What you should do: Would you count how many lines of the entries below include the word "dielectric"? Give nothing but the number.

Provided records:
━━━━━━━━━━
Values estimated by a neural network for materials that may not exist.

With ML-r²SCAN, we obtain for NiFe2CrO6 (space group R3) an incompressibility of 211 GPa. Calculations on Zr-site Nb in Pb2ZrTiO6 (space group R3m) with ML-r2SCAN with HSE06 band edges (remark: further charges may be stable) yield a (+1/0) level relative to the valence band maximum of 3.27 eV. Calculations on CsTi3N4 (space group R-3m) with ML-r2SCAN, quasi-harmonic to first order yield a mean linear thermal expansion coefficient at 300 K from r2SCAN of 11.6 ppm/°C. With ML-r²SCAN, we obtain for the (01-18) surface of NiGe64 (space group R-3m) a surface energy γ of 1.10 J m-2. With ML-r²SCAN, we obtain for Mg5Al3Pd12Pt6Au (space group P63/mmc) a plasma energy of 3.79 eV. Calculations on a Pt vacancy in SrPt2S3 (space group P41212) (in the growth regime where the defect forms most readily) with ML-r2SCAN with HSE06 band edges (remark: further charges may be stable) yield a formation energy with the Fermi level at midgap of 0.89 eV. With ML-r2SCAN+rVV10, we obtain for bilayer CuC2S2O6F6 (remark: this method failed a lab check) a work of adhesion (W_ad) of 0.162 J m-2. With ML-HSE, we obtain for Zr2As2Se6 (space group R-3) a heat of formation of -0.89 eV/atom. With ML-r2SCAN+rVV10, we obtain for La4BiS3 (space group Pmmm) a predicted band gap of 0.00 eV. Calculations on I-42d SiO2(110) on Pm-3m TlCl(110) with ML-r2SCAN+rVV10 with HSE06 band edges yield a valence band discontinuity ΔE_v (positive if higher in the film) of -2.86 eV. Calculations on Cd in Ni at 600 K with ML-r²SCAN yield a grain boundary segregation free energy of -0.73 eV. With ML-r2SCAN+rVV10, we obtain for monolayer PdSe2 on Ag(111) an ideal work of separation (unrelaxed) of 0.99 J m-2. With ML-r2SCAN+rVV10, we obtain for Fm-3m HfN(100) on I-42d ZnGeAs2(100) (remark: this method failed a lab check) an ideal work of separation (W_sep) of 1.66 J m-2. With ML-r2SCAN+U, we obtain for NaCoGaF6 (space group P-3m1) a shear modulus of 25.6 GPa. Calculations on the (010) surface of YFeBiMoAs4 (space group Cmmm) with ML-GGA-PBEsol yield an E_vac − E_F of 4.31 eV. With ML-r²SCAN, we obtain for amorphous Si–Al–O–N (35.1 at.% Si, 3.5 at.% Al, 33.8 at.% O and 27.7 at.% N) (remark: a learned potential made the glass) a static relative permittivity of 6.25. Calculations on a film of Pd5B2 (100) [C2/c] on Ge (110) [Fd-3m] with ML-r2SCAN+rVV10 (remark: this method failed a lab check) yield an ideal work of separation (W_sep) of 2.52 J m-2. With ML-r2SCAN+rVV10, we obtain for RuPoBr6 (space group P1) a predicted band gap of 0.72 eV. With ML-r²SCAN, we obtain for a neutral Se vacancy in Ti8Te4IrPd3Se12 (space group P2) (Se-rich) a ΔE_f of 2.59 eV. Calculations on Sc6Si3Ge3Ru4 (space group I41/amd) with ML-r²SCAN yield a heat of formation of -0.92 eV/atom. With ML-r2SCAN+rVV10, we obtain for the (100) surface of Rb2Sr3Ti4O11(OH)2 (space group Fmm2) an ionization potential of 3.23 eV. Calculations on the AlAs–Ge0.9375Sn0.0625 heterointerface grown on GaAs(001) with ML-HSE06 with spin–orbit coupling (remark: this method failed a lab check) yield a valence band discontinuity ΔE_v (positive if higher in the first layer) of -1.38 eV. Calculations on the (2-1-13) surface of CsNaGa2H8 (space group R-3) with ML-r²SCAN yield a surface energy γ of 0.10 J m-2. Calculations on C6H4ClIO2S (space group P21/c) with ML-HSE yield a predicted band gap of 3.82 eV.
Machine-learning estimates

* Li2Cs2SiS4 (P-1, no. 2), V_S: ML-r2SCAN with HSE06 band edges (remark: further charges may be stable) (+/0) thermodynamic transition level above the valence band edge 1.61 eV
* TiLi8P4 (P4_2mc, no. 105), Ti_i: ML-DFT-HSE06 (remark: further charges may be stable) (+/0) thermodynamic transition level above the valence band edge 1.64 eV
* GaAs (F-43m), S on As's site: ML-DD-RSH-CAM (remark: further charges may be stable) (+/0) thermodynamic transition level above the valence band edge 1.49 eV
* lanthanum selenite (Pnma, no. 62), F_O: ML-DD-RSH-CAM (remark: further charges may be stable) (+/0) thermodynamic transition level above the valence band edge 2.98 eV
* Cu2NiSnSe4 (Cmc21), interstitial Se: ML-DD-RSH-CAM (remark: further charges may be stable) (+/0) thermodynamic transition level above the valence band edge 0.41 eV
* Ga2SbAs (P-4m2), Si on Ga's site: ML-DFT-HSE06 (remark: further charges may be stable) (+/0) thermodynamic transition level above the valence band edge 0.63 eV
* Zn3TeS2 (Cc), Al on Zn's site: ML-DFT-HSE06 (remark: further charges may be stable) (+/0) thermodynamic transition level above the valence band edge 2.57 eV
* ordered GeSe0.5S0.5 (Pmn2_1, no. 31), Se_Ge: ML-DFT-HSE06 (remark: further charges may be stable) (+/0) thermodynamic transition level above the valence band edge 0.14 eV
* NbAg3Te2S2 (Cmm2, no. 35), Ag_Nb: ML-DFT-HSE06 (remark: further charges may be stable) (+/0) thermodynamic transition level above the valence band edge 0.09 eV
* SrCaYBiO6 (P-4n2), interstitial Y: ML-r2SCAN with HSE06 band edges (remark: further charges may be stable) (+/0) thermodynamic transition level above the valence band edge 3.32 eV
* BaAl2O7B2 (R32, no. 155), Ge_Al: ML-DFT-HSE06 (remark: further charges may be stable) (+/0) thermodynamic transition level above the valence band edge 4.19 eV
* Fe2Zn3SiS8 (P2_1, no. 4), H_i: ML-DFT-HSE06 (remark: further charges may be stable) (+/0) thermodynamic transition level above the valence band edge 1.60 eV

Formula	Symmetry	System	Method	Surface formation energy [J m-2]
Ge2OS (210)	No. 26	-	ML-r²SCAN+D4	0.35
Ca12SnGe3O16 (10-1)	No. 4	-	ML-r²SCAN	0.66
KH (0001)	No. 194	-	ML-r²SCAN	0.19
SnSc2Te4 (0001)	No. 160	-	ML-r²SCAN+rVV10	0.15
KTiGe (101)	No. 62	-	ML-r²SCAN+rVV10	0.39
Ce4NpS10 (210)	No. 87	-	ML-r²SCAN+rVV10	0.74
ScRhTe	F-43m	(110) surface	ML-r²SCAN	1.15
Sr2Ni3 (010)	No. 64	-	ML-r²SCAN	0.51
Zr5InC2	Immm	(105) surface	ML-r²SCAN	1.85
Tl2NbSCl5	I4mm	(001) surface	ML-r²SCAN+rVV10	0.23
Ni48Si13Ge17	P3	(0001) surface	ML-r²SCAN	1.39
Ti16Sn3MoO40 (100)	No. 1	-	ML-r²SCAN	1.02
Ta2Fe4ZnSn (210)	No. 227	-	ML-r²SCAN	2.28
Li5Mg	Amm2	(104) surface	ML-r²SCAN+rVV10	0.58
Zr4NbIn3 (101)	No. 123	-	ML-r²SCAN	1.68
Sc4Si3GePd8 (010)	No. 42	-	ML-r²SCAN	1.51
LaMn2Ni9	P4/mmm	(101) surface	ML-r²SCAN	1.77
YNbO4 (105)	No. 18	-	ML-r²SCAN+U	1.14
Ba5In2Bi5 (131)	No. 12	-	ML-RPBE	0.24
Ca3Zn3N (111)	No. 227	-	ML-r²SCAN	0.78
Sn3Rh2Pb5S5	P213	(210) surface	ML-r²SCAN	0.54
Ba6Zn7SnTe7Se7 (11-20)	No. 146	-	ML-r²SCAN	0.42
Al5In7N14 (112)	No. 20	-	ML-r²SCAN	1.50
LaSiP3 (110)	No. 33	-	ML-r²SCAN	0.71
ML-r2SCAN predicts that Pt$_2$TaSc (space group No. 123) has a density of states at the Fermi energy including spin-orbit interaction of 0.68 per eV per atom. ML-r2SCAN+rVV10 with HSE06 band edges predicts that Fm-3m HfO2(111) on Pm-3m BaZrO3(100) has a barrier height for electrons going from BaZrO$_3$ to HfO$_2$ of 0.55 eV. ML-r2SCAN gives Ba4CaYW4N12 (space group Cmmm) a formation enthalpy with spin-orbit coupling of -1.09 eV atom⁻¹. ML-r2SCAN+U predicts that Ca7VFe6O24 (space group Pm-3m) has a reflectance at 633 nm of 25.3 %.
Output of a DFT surrogate for real and hypothetical materials (not simulated directly)

compound & space group & case & method & remark & result \\
\hline
Ba2MnTiO6 & R-3m & at 300 K & ML-r2SCAN+U & - & κ$_{L}$ (isotopically pure) 5 W/m-K \\
Ca$_{4}$Nd$_{2}$Cu$_{2}$O$_{9}$ & I$\bar{4}$ & - & ML-r2SCAN+U & - & bulk modulus 123 GPa \\
Na2BaMnF6 & R3 & - & ML-r2SCAN+U & - & electron effective mass 0.5 m0 \\
MgBaCd$_{2}$Se$_{4}$ & I$\bar{4}$2m & - & ML-r2SCAN+rVV10 & - & electron effective mass 0.20 m0 \\
Fr$_{3}$FeF$_{6}$ & Fm$\bar{3}$m & - & ML-r2SCAN+rVV10 & - & m$_{h}$ 11 m0 \\
Si4H8F2O3 & P21/c & neutral H vacancy, H-rich & ML-r2SCAN+rVV10 & - & formation energy E$_{f}$ 2.1 eV \\
ordered CdTe$_{0.75}$S$_{0.25}$ & Pmn2$_{1}$ & As atom occupying a S lattice site (AsS) & ML-DD-RSH-CAM & further charges may be stable & donor level (0/+1) above E$_{v}$ 0.2 eV \\
β-Al$_{1.5}$In$_{0.25}$Ga$_{0.25}$O$_{3}$–β-(Al$_{0.375}$Ga$_{0.625}$)$_{2}$O$_{3}$ heterointerface on β-Al$_{1.25}$Ga$_{0.75}$O$_{3}$($\bar{2}$01) & - & - & an ML model of a dielectric-dependent hybrid with spin–orbit coupling & this method failed a lab check & valence band offset ΔE$_{v}$ (positive if lower in β-Al$_{0.75}$Ga$_{1.25}$O$_{3}$) 0.0 eV \\
Nb$_{6}$Bi$_{3}$RhCS$_{8}$ & Cmcm & (130) surface plane & ML-r2SCAN+rVV10 & - & E$_{vac}$ − E$_{F}$ 4.6 eV \\
LaSiO4 & P21/c & - & ML-r2SCAN+U & - & m$_{h}$ 5 m0 \\
Tl$_{5}$Pb$_{4}$ & I4/mmm & - & ML-r2SCAN & - & bulk modulus 35 GPa \\
Be2SnSiP4 & I-4 & - & ML-r2SCAN & - & low-frequency dielectric constant 11 \\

hexagonal Ni2HfSi in P63/mmc by ML-DFT (r2SCAN) => sunlight absorbed by an opaque piece 51.1 %
orthorhombic IrSi3F in Cmmm by ML-r2SCAN+rVV10 => sunlight absorbed by an opaque piece 58.5 %
monoclinic Ca6YTa2TcAg6 in C2/m by ML-DFT (r2SCAN) => sunlight absorbed by an opaque piece 38.6 %
rhombohedral Ca2Pd in R-3 by ML-DFT (r2SCAN) => sunlight absorbed by an opaque piece 36.0 %
Mg2In2Ga15 in R-3m by ML-DFT (r2SCAN) => sunlight absorbed by an opaque piece 15.9 %
Yb5V5Ir4Pt6 in R3m by ML-DFT (r2SCAN) => sunlight absorbed by an opaque piece 40.7 %
monoclinic HfTa5C5 in C2/m by ML-DFT (r2SCAN) => sunlight absorbed by an opaque piece 45.4 %
tetragonal Pt2IrSn in I4/mmm by ML-DFT (r2SCAN) => sunlight absorbed by an opaque piece 39.5 %
monoclinic Y5Te8 in C2/m by ML-r2SCAN+rVV10 => sunlight absorbed by an opaque piece 73.9 %
BaCa5 in Pmmn by ML-DFT (r2SCAN) => sunlight absorbed by an opaque piece 28.4 %
tetragonal Ca2Ir4Pd3Ta in P-4m2 by ML-DFT (r2SCAN) => sunlight absorbed by an opaque piece 38.9 %
tetragonal CaHf2Pd9 in P4/mmm by ML-DFT (r2SCAN) => sunlight absorbed by an opaque piece 48.0 %
tetragonal ScPt4Rh4 in I4/mmm by ML-DFT (r2SCAN) => sunlight absorbed by an opaque piece 26.8 %
tetragonal BaAg2Si2 in I4/mmm by ML-DFT (r2SCAN) => sunlight absorbed by an opaque piece 47.6 %
orthorhombic MgAgZn in Cmcm by ML-DFT (r2SCAN) => sunlight absorbed by an opaque piece 24.0 %
Ce5Al50Co4Cu6 in P4mm by ML-DFT (r2SCAN) => sunlight absorbed by an opaque piece 33.8 %
rhombohedral Mg2Sc12Zn5Ga5 in R-3m by ML-DFT (r2SCAN) => sunlight absorbed by an opaque piece 44.8 %
tetragonal ordered Ta2.5Nb0.5Pt in P-4m2 by ML-DFT (r2SCAN) => sunlight absorbed by an opaque piece 35.7 %
Co2Au5In in Pbam by ML-DFT (r2SCAN) => sunlight absorbed by an opaque piece 33.7 %
tetragonal In5Mn4Sn in P4/mmm by ML-DFT (r2SCAN) => sunlight absorbed by an opaque piece 30.5 %
trigonal Sr2Pd3Zn4Al in P-31m by ML-DFT (r2SCAN) => sunlight absorbed by an opaque piece 27.9 %
CaGaZn3 in P4/mmm by ML-DFT (r2SCAN) => sunlight absorbed by an opaque piece 31.2 %
tetragonal Ca2Ni4InSb3 in P4mm by ML-DFT (r2SCAN) => sunlight absorbed by an opaque piece 45.5 %
tetragonal Ga3Be2Te in I4/mmm by ML-r2SCAN+rVV10 => sunlight absorbed by an opaque piece 33.8 %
━━━━━━━━━━
Written answer: 2